WHAT YOU ARE ASKED TO DO: Reproduce the entries below exactly, but only from the line containing "Calculations on Sc3Sb2Se" to the line containing "Calculations on Mg3HfPt4", inclusive.

#### ENTRIES SUPPLIED ####

First-principles data

RPBE//rev-vdW-DF2 predicts that the reaction cyclo[C(CC)CHCHCHCHCH]* → cyclo[C(CC)CCHCHCHCH]* + H* on Mo(111) (remark: not checked against measurements) has a reaction energy at infinite separation of the adsorbed species of -0.27 eV.

optB88-vdW//r²SCAN+rVV10 predicts that the reaction O-H* + Ru(PhEt)(Et-chd) → O-Ru(PhEt)(Et-chd·H)* (Ru(PhEt)(Et-chd) = (1-ethyl-1,4-cyclohexadiene)(ethylbenzene)ruthenium) on OH- and NH-terminated β-Si$_{3}$N$_{4}$(0001) (6.0 OH/nm², 6.0 NH/nm²) (1.50 nm² cell) (remark: not checked against measurements; the slab has a lower form) has a reaction energy to the adsorbed products, relative to the separated reactants of -0.60 eV.

optB88-vdW//rev-vdW-DF2 predicts that the reaction cyclo[CH2CH2CH2CH2CH2]* → cyclo[CH2CH2CH2CH2CH]* + H* on Ru(10-15) (remark: not checked against measurements) has a reaction energy at infinite separation of the adsorbed species of -0.49 eV.

rev-vdW-DF2 predicts that conversion of surface-bound cyclo[C(CH$_{2}$)CHCHCHCH] to cyclo[C(CH)CHCHCHCH] by O adatoms, with OH* as co-product, on Rh(111) (remark: not checked against measurements) has a reaction energy at infinite separation of the adsorbed species of 0.76 eV.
Computed values

With r2SCAN, for the best-conducting or the mean polarisation, we obtain for Sr3Mg2In intermetallic (P-3m1) a lowest plasmon energy (best-conducting or mean polarization) of 9.77 eV.
Calculations on LiRhPb4 (I4/mcm) with r2SCAN+rVV10, for the best-conducting or the mean polarisation yield a lowest plasmon energy (best-conducting or mean polarization) of 12.87 eV.
Calculations on YPt5Al2 intermetallic (I4/mmm) with r2SCAN, for the best-conducting or the mean polarisation (remark: above a zero of ε1 at 0.79 eV that is too damped to count) yield a lowest plasmon energy (best-conducting or mean polarization) of 16.20 eV.
With r2SCAN+rVV10, for the best-conducting or the mean polarisation, we obtain for Sc5P3 (P63/mcm) (remark: above a zero of ε1 at 1.03 eV that is too damped to count) a lowest plasmon energy (best-conducting or mean polarization) of 17.25 eV.
Calculations on thorium zinc germanide (ThZnGe2) (I4/mmm) with r2SCAN+rVV10, for the best-conducting or the mean polarisation (remark: above a zero of ε1 at 0.93 eV that is too damped to count) yield a lowest plasmon energy (best-conducting or mean polarization) of 15.16 eV.
With r2SCAN, for the best-conducting or the mean polarisation, we obtain for Ta3Nb7 intermetallic (C2/m) (remark: above a zero of ε1 at 2.06 eV that is too damped to count) a lowest plasmon energy (best-conducting or mean polarization) of 13.61 eV.
Calculations on Sc3Sb2Se (Immm) with r2SCAN+rVV10, for the best-conducting or the mean polarisation (remark: above a zero of ε1 at 0.95 eV that is too damped to count) yield a lowest plasmon energy (best-conducting or mean polarization) of 16.71 eV.
Calculations on C14 Laves phase ScRe2 with r2SCAN, for the best-conducting or the mean polarisation (remark: above a zero of ε1 at 1.05 eV that is too damped to count) yield a lowest plasmon energy (best-conducting or mean polarization) of 17.60 eV.
Calculations on tungsten silicide (W2Si) (Fddd) with r2SCAN, for the best-conducting or the mean polarisation (remark: above a zero of ε1 at 2.21 eV that is too damped to count) yield a lowest plasmon energy (best-conducting or mean polarization) of 23.59 eV.
Calculations on Mg3HfPt4 intermetallic (Pmma) with r2SCAN, for the best-conducting or the mean polarisation (remark: above a zero of ε1 at 0.64 eV that is too damped to count) yield a lowest plasmon energy (best-conducting or mean polarization) of 14.57 eV.
Calculations on Co4Ni3 intermetallic (R3) with r2SCAN+rVV10, for the best-conducting or the mean polarisation (remark: above a zero of ε1 at 6.44 eV that is too damped to count) yield a lowest plasmon energy (best-conducting or mean polarization) of 12.09 eV.
Calculations on Lu2CoAl3 intermetallic (P63/mmc) with r2SCAN, for the best-conducting or the mean polarisation (remark: above a zero of ε1 at 0.43 eV that is too damped to count) yield a lowest plasmon energy (best-conducting or mean polarization) of 15.85 eV.
With r2SCAN, for the best-conducting or the mean polarisation, we obtain for Hf2AlC MAX phase (remark: above a zero of ε1 at 1.93 eV that is too damped to count) a lowest plasmon energy (best-conducting or mean polarization) of 17.66 eV.
Calculations on Zr6CoGa2 intermetallic (P-62m) with r2SCAN, for the best-conducting or the mean polarisation (remark: above a zero of ε1 at 3.21 eV that is too damped to count) yield a lowest plasmon energy (best-conducting or mean polarization) of 16.82 eV.
With r2SCAN, for the best-conducting or the mean polarisation, we obtain for Hf4CN3 (R-3m) (remark: above a zero of ε1 at 2.91 eV that is too damped to count) a lowest plasmon energy (best-conducting or mean polarization) of 19.32 eV.
With r2SCAN, for the best-conducting or the mean polarisation, we obtain for AlB2-type MgB2 (remark: above a zero of ε1 at 2.34 eV that is too damped to count) a lowest plasmon energy (best-conducting or mean polarization) of 20.09 eV.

####

ANSWER AREA:
Calculations on Sc3Sb2Se (Immm) with r2SCAN+rVV10, for the best-conducting or the mean polarisation (remark: above a zero of ε1 at 0.95 eV that is too damped to count) yield a lowest plasmon energy (best-conducting or mean polarization) of 16.71 eV.
Calculations on C14 Laves phase ScRe2 with r2SCAN, for the best-conducting or the mean polarisation (remark: above a zero of ε1 at 1.05 eV that is too damped to count) yield a lowest plasmon energy (best-conducting or mean polarization) of 17.60 eV.
Calculations on tungsten silicide (W2Si) (Fddd) with r2SCAN, for the best-conducting or the mean polarisation (remark: above a zero of ε1 at 2.21 eV that is too damped to count) yield a lowest plasmon energy (best-conducting or mean polarization) of 23.59 eV.
Calculations on Mg3HfPt4 intermetallic (Pmma) with r2SCAN, for the best-conducting or the mean polarisation (remark: above a zero of ε1 at 0.64 eV that is too damped to count) yield a lowest plasmon energy (best-conducting or mean polarization) of 14.57 eV.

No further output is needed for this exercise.